Print the listing exactly, but only as far as the line containing "At the MACE-MPA-0". The first line and that line are both included.

+++ The records +++

Simulation summary

According to HSE06 hybrid DFT, a neutral missing Zr atom (v_Zr) in a sheet of S6 Ta1 Zr2 (27-atom simulation cell) (remark: doubtful) has a vacuum work function of 7.00 eV.
According to MS2, As2 Si1 Sr1 (#122) has a calculated smallest direct gap of 1.471 eV.
At the DFT (PBEsol) level, a neutral Ge-on-Al antisite in BaAlGe (P63/mmc) (48-atom cell) shows a near-Fermi-level density of states (DOS, window half-width ≈ 0.4 eV) of 0.489 states/eV per atom.
According to DFT (PBEsol), Sn5 Sr1 Te6 (#12) has a polycrystalline shear wave velocity of 2.017 km/s and a θ_D from the mean sound velocity of 209.8 K.
According to DFT (PBEsol), ordered Ba0.5Ca0.5S (#194) has an atomic volume of 26.4 Å^3/atom.
At the MACE-MPA-0 (machine-learned potential) level, N2 Nb1 V1 (#44) shows a Voigt–Reuss–Hill shear modulus of 124.3 GPa, a Hill-averaged Young's modulus of 330.9 GPa, a polycrystalline Poisson's ratio ν (Hill average) of 0.331, a longitudinal wave velocity of the polycrystalline aggregate of 8.299 km/s, a polycrystalline shear wave velocity of 4.169 km/s and a θ_D from the mean sound velocity of 646.6 K.
At the HSE06 hybrid DFT level, a Sb1 Sc1 Y1(100) slab (#129) (t_film = 6.4 Å) shows a near-Fermi-level density of states (DOS, window half-width ≈ 0.2 eV) of 0.922 states/eV per atom.
According to DFT (PBEsol), an In3 Pd1 Rh2 Y3(10-10) slab (#189) (t_film = 12.9 Å) has a surface energy per unit area of 1.43 J m⁻².
At the rev-vdW-DF2 level, Y8GaP3Se4 (R-3m) shows a near-Fermi-level density of states (DOS, window half-width ≈ 0.4 eV) of 0.300 states/eV per atom.
According to PET-OMat-S+D3(BJ) (machine-learned potential), Ag1 Ba1 Sb1 Se3 (#11) has an atomic volume of 27.1 Å^3/atom.
According to r2SCAN+D3(BJ)-ATM, a neutral missing Hf atom (v_Hf) (site 4 of 4) in ordered Hf0.875Zr0.125N (#2) (32-atom simulation cell) has a near-Fermi-level density of states (DOS, window half-width ≈ 0.4 eV) of 0.241 states/eV per atom.
At the DD-RSH-CAM level, Ge-site Ru (Ru_Ge) in Ge1 O3 Zn1 (#62) (on 1 of 8 sublattice sites) shows a calculated largest gap near E_F of 3.979 eV, a calculated energy gap between occupied and unoccupied states of 3.979 eV, a net spin magnetisation per cell of 2 Bohr magnetons and a maximum site-projected spin moment of 1.413 Bohr magnetons.
According to DFT (PBEsol), a K1 Li1 Te2 Zn1(100) slab (#119) (t_film = 4.3 Å) has a surface energy per unit area of 0.28 J m⁻².
According to HSE06 hybrid DFT, an Al1 Cu4(110) slab (#87) (t_film = 12.2 Å) has a vacuum work function of 4.13 eV.
At the r2SCAN meta-GGA level, NaCl-type HfC shows an atomic volume of 12.4 Å^3/atom.
At the DFT (PBEsol) level, a neutral missing Sn atom (v_Sn) in Au1 Hf4 N2 Sn1 (#187) (32-site supercell, all Δμ = 0 relative to the elemental phases) shows a defect formation enthalpy ΔH_f of 2.13 eV.
At the MVS level, ordered InP0.4As0.6 (#119) shows an average electron effective mass of 0.10 m_e.
At the TASK level, O-site N (N_O) (site 1 of 3) in O2 Si1 (#58) (x_N = 3.12%) shows a net spin magnetisation per cell of 1 Bohr magnetons and a maximum site-projected spin moment of 0.614 Bohr magnetons.
According to DFT (PBEsol), AgCu4Zn5 (P4/mmm) has a near-Fermi-level density of states (DOS, window half-width ≈ 0.2 eV) of 0.256 states/eV per atom.
At the r2SCAN meta-GGA level, a Ga5 Mn2 Ti1(100) slab (#139) (t_film = 5.7 Å) (remark: doubtful) shows a vacuum work function of 4.43 eV.
At the DFT (PBEsol) level, Sc substituting for Nb in Zr2Nb3Fe (R-3m) (8.33% Sc) shows a near-Fermi-level density of states (DOS, window half-width ≈ 0.4 eV) of 0.951 states/eV per atom.
At the TASK level, a (110) film of C2 Mg1 (approximately 14 Å thick) shows an E_vac − E_CBM of 3.51 eV.
According to DFT (PBEsol), Cs2YbCl4 (I4/mmm) has a cell parameter a of 5.316 Å and a lattice parameter c of 17.02 Å.
According to DFT (PBEsol), Ge-site Na (Na_Ge) in β-MoGe2 (on 1 of 18 sublattice sites) has a substitution energy E_sub of 2.30 eV.
According to rev-vdW-DF2, As1 S4 Y1 (#2) has an average electron effective mass of 0.71 m_e.
According to r2SCAN+SOC, Ag2 Ba4 N1 (#11) (remark: doubtful: it includes the strain energy of another functional's geometry) has a heat of formation of -0.34 eV atom⁻¹.
According to DFT (PBEsol), a neutral missing F atom (v_F) in F6 Na1 Rb2 Ru1 (#225) (30-atom simulation cell) has a near-Fermi-level density of states (DOS, window half-width ≈ 0.4 eV) of 0.469 states/eV per atom, a spin polarization ratio near the Fermi energy of -78.22 % and a net spin magnetisation per cell of 4 Bohr magnetons.
At the HSE06 hybrid DFT level, Zr5FeZn4 (P4/mmm) shows a net spin moment of 0.05 μ_B/atom.
According to DFT (PBEsol), Al-site Te (Te_Al) in ScAlO3 perovskite (#62) (on 1 of 8 sublattice sites) has a net spin magnetisation per cell of 1 Bohr magnetons and a maximum site-projected spin moment of 0.147 Bohr magnetons.
According to rev-vdW-DF2, a neutral S-on-Pt antisite in PtSTe (C2/m) (36-atom cell) has a near-Fermi-level density of states (DOS, window half-width ≈ 0.4 eV) of 0.284 states/eV per atom.
At the HSEsol level, Ag1 Al2 Li1 S4 (#82) shows a calculated largest gap near E_F of 3.779 eV and a calculated energy gap between occupied and unoccupied states of 3.779 eV.
According to HSE06 hybrid DFT, Si substituting for P (site 4 of 8) in TlP5 (Pmc21) (1 in 20) (remark: doubtful) has a net spin magnetisation per cell of 0.000 Bohr magnetons and a maximum site-projected spin moment of 0.000 Bohr magnetons.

+++

**Answer section:**
Simulation summary

According to HSE06 hybrid DFT, a neutral missing Zr atom (v_Zr) in a sheet of S6 Ta1 Zr2 (27-atom simulation cell) (remark: doubtful) has a vacuum work function of 7.00 eV.
According to MS2, As2 Si1 Sr1 (#122) has a calculated smallest direct gap of 1.471 eV.
At the DFT (PBEsol) level, a neutral Ge-on-Al antisite in BaAlGe (P63/mmc) (48-atom cell) shows a near-Fermi-level density of states (DOS, window half-width ≈ 0.4 eV) of 0.489 states/eV per atom.
According to DFT (PBEsol), Sn5 Sr1 Te6 (#12) has a polycrystalline shear wave velocity of 2.017 km/s and a θ_D from the mean sound velocity of 209.8 K.
According to DFT (PBEsol), ordered Ba0.5Ca0.5S (#194) has an atomic volume of 26.4 Å^3/atom.
At the MACE-MPA-0 (machine-learned potential) level, N2 Nb1 V1 (#44) shows a Voigt–Reuss–Hill shear modulus of 124.3 GPa, a Hill-averaged Young's modulus of 330.9 GPa, a polycrystalline Poisson's ratio ν (Hill average) of 0.331, a longitudinal wave velocity of the polycrystalline aggregate of 8.299 km/s, a polycrystalline shear wave velocity of 4.169 km/s and a θ_D from the mean sound velocity of 646.6 K.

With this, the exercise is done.